WORK TO BE COMPLETED: In your answer, repeat each line of the data exactly.

RECORDS FOR THE TASK:
Computed values

Ti2MoC2Si (P63mc), neutral Si-on-C antisite (next to 3 Mo and 3 Ti), 48-atom cell
functional: HSE06
electronic density of states near the Fermi level (within about 0.4 eV): 0.240 states/eV per atom

monoclinic W2Nb2S5Te3 (No. 8), Br_S defect (site 2 of 5), 1 in every 10 substituted
functional: r2SCAN+D3(BJ)
remark: doubtful: the cells may differ in a second way, such as a distortion that only some of them made, so their differences needn't come from the stated change
electronic density of states near the Fermi level (within about 0.4 eV): 0.340 states/eV per atom

rhombohedral Ti2SbTe2 (No. 166)
functional: r2SCAN+D3(BJ)+SOC
electronic density of states near the Fermi level (within about 0.4 eV): 0.753 states/eV per atom

Hf2Ti4In3 (C2/m), neutral Hf-on-Ti antisite (next to 1 Hf, 6 In and 5 Ti), 27-atom cell
functional: PBEsol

ANSWER FOR THIS EXERCISE:
Computed values

Ti2MoC2Si (P63mc), neutral Si-on-C antisite (next to 3 Mo and 3 Ti), 48-atom cell
functional: HSE06
electronic density of states near the Fermi level (within about 0.4 eV): 0.240 states/eV per atom

monoclinic W2Nb2S5Te3 (No. 8), Br_S defect (site 2 of 5), 1 in every 10 substituted
functional: r2SCAN+D3(BJ)
remark: doubtful: the cells may differ in a second way, such as a distortion that only some of them made, so their differences needn't come from the stated change
electronic density of states near the Fermi level (within about 0.4 eV): 0.340 states/eV per atom

rhombohedral Ti2SbTe2 (No. 166)
functional: r2SCAN+D3(BJ)+SOC
electronic density of states near the Fermi level (within about 0.4 eV): 0.753 states/eV per atom

Hf2Ti4In3 (C2/m), neutral Hf-on-Ti antisite (next to 1 Hf, 6 In and 5 Ti), 27-atom cell
functional: PBEsol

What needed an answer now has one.